Extract each record and reproduce it exactly.

» **Given data**:
+ + + +

Relaxed structures from a DFT study of CH2NH adsorbed on Si-terminated Mo5Si3(110)

They can include metastable forms and reference structures, such as a clean host or a free molecule. Learned potentials proposed many of the starting structures, and made any amorphous part.

A slab (CH3Mo30NSi24), relaxed in rev-vdW-DF2 with the first 21 atoms held:
59
Lattice="10.0396 0 0 -0.743 10.012 0 0 0 22.5" pbc="T T F"
Si 9.141 0.834 6
Si 7.344 2.503 6
Si 5.547 4.172 6
Si 3.75 5.84 6
Si 1.953 7.509 6
Si 0.156 9.178 6
Mo 6.842 0.161 7.01
Mo 1.4 1.508 7.01
Mo 3.248 3.498 7.01
Mo 7.846 4.845 7.01
Mo -0.346 6.835 7.01
Mo 4.251 8.183 7.01
Si 4.121 0.834 7.129
Si 0.527 4.172 7.129
Si 6.973 7.509 7.129
Mo 8.93 2.409 8.058
Mo 5.758 2.597 8.058
Mo 5.335 5.746 8.058
Mo 2.164 5.935 8.058
Mo 1.741 9.083 8.058
Mo 8.61 9.272 8.058
Mo 5.015 0.004 9.422
Si 0.779 0.84 9.38
Si 7.478 0.825 9.372
Mo 1.42 3.342 9.434
Si 3.869 4.166 9.38
Si 7.216 4.168 9.38
Mo -0.351 4.987 9.418
Mo 7.859 6.686 9.425
Si 0.283 7.514 9.38
Si 3.636 7.499 9.372
Mo 6.101 8.318 9.421
Mo 3.252 1.641 9.543
Mo 8.943 2.406 10.729
Mo 5.716 2.549 10.729
Mo 5.338 5.727 10.721
Mo 2.167 5.922 10.729
Mo 1.786 9.129 10.728
Mo 8.628 9.271 10.721
Mo 6.894 0.131 11.723
Mo 7.845 4.844 11.726
Mo -0.346 6.835 11.726
Mo 4.284 8.133 11.723
Mo 1.344 1.566 11.825
Mo 3.186 3.55 11.825
Si 0.474 4.221 11.803
Si 6.985 7.497 11.828
Si 4.314 0.655 11.98
Si 7.321 2.494 12.74
Si 5.555 4.151 12.74
Si 1.959 7.533 12.74
Si 0.177 9.171 12.74
Si 9.122 0.826 12.795
Si 3.756 5.859 12.795
N 2.606 2.241 13.402
C 3.66 1.262 13.71
H 2.168 2.647 14.236
H 3.266 0.396 14.275
H 4.495 1.719 14.274

A slab (CH3Mo30NSi24), relaxed in rev-vdW-DF2 with the first 21 atoms held:
59
Lattice="10.0396 0 0 -0.743 10.012 0 0 0 22.5" pbc="T T F"
Si 9.141 0.834 6
Si 7.344 2.503 6
Si 5.547 4.172 6
Si 3.75 5.84 6
Si 1.953 7.509 6
Si 0.156 9.178 6
Mo 6.842 0.161 7.01
Mo 1.4 1.508 7.01
Mo 3.248 3.498 7.01
Mo 7.846 4.845 7.01
Mo -0.346 6.835 7.01
Mo 4.251 8.183 7.01
Si 4.121 0.834 7.129
Si 0.527 4.172 7.129
Si 6.973 7.509 7.129
Mo 8.93 2.409 8.058
Mo 5.758 2.597 8.058
Mo 5.335 5.746 8.058
Mo 2.164 5.935 8.058
Mo 1.741 9.083 8.058
Mo 8.61 9.272 8.058
Mo 5.005 0.02 9.432
Si 0.764 0.843 9.385
Si 7.472 0.857 9.397
Mo 3.24 1.65 9.437
Mo 1.405 3.353 9.431
Si 3.884 4.16 9.394
Si 7.221 4.154 9.396
Mo -0.352 4.989 9.41
Mo 7.848 6.677 9.421
Si 0.276 7.508 9.378
Si 3.612 7.516 9.38
Mo 6.088 8.327 9.415
Mo 5.321 5.797 10.73
Mo 2.137 5.91 10.738
Mo 1.748 9.093 10.734
Mo 8.594 9.242 10.718
Mo 8.957 2.431 10.795
Mo 5.758 2.59 10.823
Mo 6.81 0.036 11.722
Mo 1.427 1.523 11.74
Mo 3.149 3.449 11.746
Mo 7.878 4.955 11.739
Mo -0.372 6.812 11.732
Mo 4.248 8.195 11.739
Si 4.124 0.821 11.835
Si 0.487 4.183 11.838
Si 6.965 7.502 11.82
Si 9.14 0.742 12.744
Si 5.434 4.223 12.676
Si 7.347 2.285 12.771
Si 3.692 5.831 12.762
Si 1.937 7.508 12.762
Si 0.157 9.163 12.753
N 6.804 4.57 13.801
C 7.352 3.322 14.386
H 6.75 5.377 14.434
H 8.382 3.474 14.746
H 6.728 2.918 15.202

A slab (CH3Mo30NSi24), relaxed in rev-vdW-DF2 with the first 21 atoms held:
59
Lattice="10.0396 0 0 -0.743 10.012 0 0 0 22.5" pbc="T T F"
Si 9.141 0.834 6
Si 7.344 2.503 6
Si 5.547 4.172 6
Si 3.75 5.84 6
Si 1.953 7.509 6
Si 0.156 9.178 6
Mo 6.842 0.161 7.01
Mo 1.4 1.508 7.01
Mo 3.248 3.498 7.01
Mo 7.846 4.845 7.01
Mo -0.346 6.835 7.01
Mo 4.251 8.183 7.01
Si 4.121 0.834 7.129
Si 0.527 4.172 7.129
Si 6.973 7.509 7.129
Mo 8.93 2.409 8.058
Mo 5.758 2.597 8.058
Mo 5.335 5.746 8.058
Mo 2.164 5.935 8.058
Mo 1.741 9.083 8.058
Mo 8.61 9.272 8.058
Si 0.769 0.827 9.383
Si 7.456 0.82 9.412
Mo 3.232 1.656 9.403
Mo 1.41 3.352 9.427
Si 3.877 4.182 9.382
Si 7.219 4.177 9.374
Mo -0.349 4.99 9.427
Mo 7.865 6.683 9.388
Si 0.279 7.513 9.379
Si 3.622 7.519 9.384
Mo 5.014 0.01 9.45
Mo 6.08 8.325 9.471
Mo 8.929 2.407 10.718
Mo 5.758 2.602 10.734
Mo 2.167 5.934 10.722
Mo 1.77 9.077 10.742
Mo 5.337 5.795 10.765
Mo 8.564 9.282 10.759
Mo 1.411 1.521 11.727
Mo 3.236 3.493 11.724
Mo 7.863 4.846 11.718
Mo -0.321 6.831 11.73
Si 7.116 7.399 11.732
Si 4.065 0.892 11.755
Si 0.53 4.173 11.839
Mo 4.215 8.196 11.877
Mo 6.784 0.211 11.969
Si 0.162 9.19 12.746
Si 9.182 0.86 12.794
Si 7.374 2.564 12.764
Si 5.541 4.168 12.755
Si 3.73 5.805 12.786
Si 1.925 7.489 12.806
N 5.246 8.923 13.565
H 5.923 8.299 14.017
C 5.977 0.189 14.102
H 5.006 0.685 14.198
H 6.689 0.387 14.909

+ + + +

» **Written solution**:
Relaxed structures from a DFT study of CH2NH adsorbed on Si-terminated Mo5Si3(110)

They can include metastable forms and reference structures, such as a clean host or a free molecule. Learned potentials proposed many of the starting structures, and made any amorphous part.

A slab (CH3Mo30NSi24), relaxed in rev-vdW-DF2 with the first 21 atoms held:
59
Lattice="10.0396 0 0 -0.743 10.012 0 0 0 22.5" pbc="T T F"
Si 9.141 0.834 6
Si 7.344 2.503 6
Si 5.547 4.172 6
Si 3.75 5.84 6
Si 1.953 7.509 6
Si 0.156 9.178 6
Mo 6.842 0.161 7.01
Mo 1.4 1.508 7.01
Mo 3.248 3.498 7.01
Mo 7.846 4.845 7.01
Mo -0.346 6.835 7.01
Mo 4.251 8.183 7.01
Si 4.121 0.834 7.129
Si 0.527 4.172 7.129
Si 6.973 7.509 7.129
Mo 8.93 2.409 8.058
Mo 5.758 2.597 8.058
Mo 5.335 5.746 8.058
Mo 2.164 5.935 8.058
Mo 1.741 9.083 8.058
Mo 8.61 9.272 8.058
Mo 5.015 0.004 9.422
Si 0.779 0.84 9.38
Si 7.478 0.825 9.372
Mo 1.42 3.342 9.434
Si 3.869 4.166 9.38
Si 7.216 4.168 9.38
Mo -0.351 4.987 9.418
Mo 7.859 6.686 9.425
Si 0.283 7.514 9.38
Si 3.636 7.499 9.372
Mo 6.101 8.318 9.421
Mo 3.252 1.641 9.543
Mo 8.943 2.406 10.729
Mo 5.716 2.549 10.729
Mo 5.338 5.727 10.721
Mo 2.167 5.922 10.729
Mo 1.786 9.129 10.728
Mo 8.628 9.271 10.721
Mo 6.894 0.131 11.723
Mo 7.845 4.844 11.726
Mo -0.346 6.835 11.726
Mo 4.284 8.133 11.723
Mo 1.344 1.566 11.825
Mo 3.186 3.55 11.825
Si 0.474 4.221 11.803
Si 6.985 7.497 11.828
Si 4.314 0.655 11.98
Si 7.321 2.494 12.74
Si 5.555 4.151 12.74
Si 1.959 7.533 12.74
Si 0.177 9.171 12.74
Si 9.122 0.826 12.795
Si 3.756 5.859 12.795
N 2.606 2.241 13.402
C 3.66 1.262 13.71
H 2.168 2.647 14.236
H 3.266 0.396 14.275
H 4.495 1.719 14.274

A slab (CH3Mo30NSi24), relaxed in rev-vdW-DF2 with the first 21 atoms held:
59
Lattice="10.0396 0 0 -0.743 10.012 0 0 0 22.5" pbc="T T F"
Si 9.141 0.834 6
Si 7.344 2.503 6
Si 5.547 4.172 6
Si 3.75 5.84 6
Si 1.953 7.509 6
Si 0.156 9.178 6
Mo 6.842 0.161 7.01
Mo 1.4 1.508 7.01
Mo 3.248 3.498 7.01
Mo 7.846 4.845 7.01
Mo -0.346 6.835 7.01
Mo 4.251 8.183 7.01
Si 4.121 0.834 7.129
Si 0.527 4.172 7.129
Si 6.973 7.509 7.129
Mo 8.93 2.409 8.058
Mo 5.758 2.597 8.058
Mo 5.335 5.746 8.058
Mo 2.164 5.935 8.058
Mo 1.741 9.083 8.058
Mo 8.61 9.272 8.058
Mo 5.005 0.02 9.432
Si 0.764 0.843 9.385
Si 7.472 0.857 9.397
Mo 3.24 1.65 9.437
Mo 1.405 3.353 9.431
Si 3.884 4.16 9.394
Si 7.221 4.154 9.396
Mo -0.352 4.989 9.41
Mo 7.848 6.677 9.421
Si 0.276 7.508 9.378
Si 3.612 7.516 9.38
Mo 6.088 8.327 9.415
Mo 5.321 5.797 10.73
Mo 2.137 5.91 10.738
Mo 1.748 9.093 10.734
Mo 8.594 9.242 10.718
Mo 8.957 2.431 10.795
Mo 5.758 2.59 10.823
Mo 6.81 0.036 11.722
Mo 1.427 1.523 11.74
Mo 3.149 3.449 11.746
Mo 7.878 4.955 11.739
Mo -0.372 6.812 11.732
Mo 4.248 8.195 11.739
Si 4.124 0.821 11.835
Si 0.487 4.183 11.838
Si 6.965 7.502 11.82
Si 9.14 0.742 12.744
Si 5.434 4.223 12.676
Si 7.347 2.285 12.771
Si 3.692 5.831 12.762
Si 1.937 7.508 12.762
Si 0.157 9.163 12.753
N 6.804 4.57 13.801
C 7.352 3.322 14.386
H 6.75 5.377 14.434
H 8.382 3.474 14.746
H 6.728 2.918 15.202

A slab (CH3Mo30NSi24), relaxed in rev-vdW-DF2 with the first 21 atoms held:
59
Lattice="10.0396 0 0 -0.743 10.012 0 0 0 22.5" pbc="T T F"
Si 9.141 0.834 6
Si 7.344 2.503 6
Si 5.547 4.172 6
Si 3.75 5.84 6
Si 1.953 7.509 6
Si 0.156 9.178 6
Mo 6.842 0.161 7.01
Mo 1.4 1.508 7.01
Mo 3.248 3.498 7.01
Mo 7.846 4.845 7.01
Mo -0.346 6.835 7.01
Mo 4.251 8.183 7.01
Si 4.121 0.834 7.129
Si 0.527 4.172 7.129
Si 6.973 7.509 7.129
Mo 8.93 2.409 8.058
Mo 5.758 2.597 8.058
Mo 5.335 5.746 8.058
Mo 2.164 5.935 8.058
Mo 1.741 9.083 8.058
Mo 8.61 9.272 8.058
Si 0.769 0.827 9.383
Si 7.456 0.82 9.412
Mo 3.232 1.656 9.403
Mo 1.41 3.352 9.427
Si 3.877 4.182 9.382
Si 7.219 4.177 9.374
Mo -0.349 4.99 9.427
Mo 7.865 6.683 9.388
Si 0.279 7.513 9.379
Si 3.622 7.519 9.384
Mo 5.014 0.01 9.45
Mo 6.08 8.325 9.471
Mo 8.929 2.407 10.718
Mo 5.758 2.602 10.734
Mo 2.167 5.934 10.722
Mo 1.77 9.077 10.742
Mo 5.337 5.795 10.765
Mo 8.564 9.282 10.759
Mo 1.411 1.521 11.727
Mo 3.236 3.493 11.724
Mo 7.863 4.846 11.718
Mo -0.321 6.831 11.73
Si 7.116 7.399 11.732
Si 4.065 0.892 11.755
Si 0.53 4.173 11.839
Mo 4.215 8.196 11.877
Mo 6.784 0.211 11.969
Si 0.162 9.19 12.746
Si 9.182 0.86 12.794
Si 7.374 2.564 12.764
Si 5.541 4.168 12.755
Si 3.73 5.805 12.786
Si 1.925 7.489 12.806
N 5.246 8.923 13.565
H 5.923 8.299 14.017
C 5.977 0.189 14.102
H 5.006 0.685 14.198
H 6.689 0.387 14.909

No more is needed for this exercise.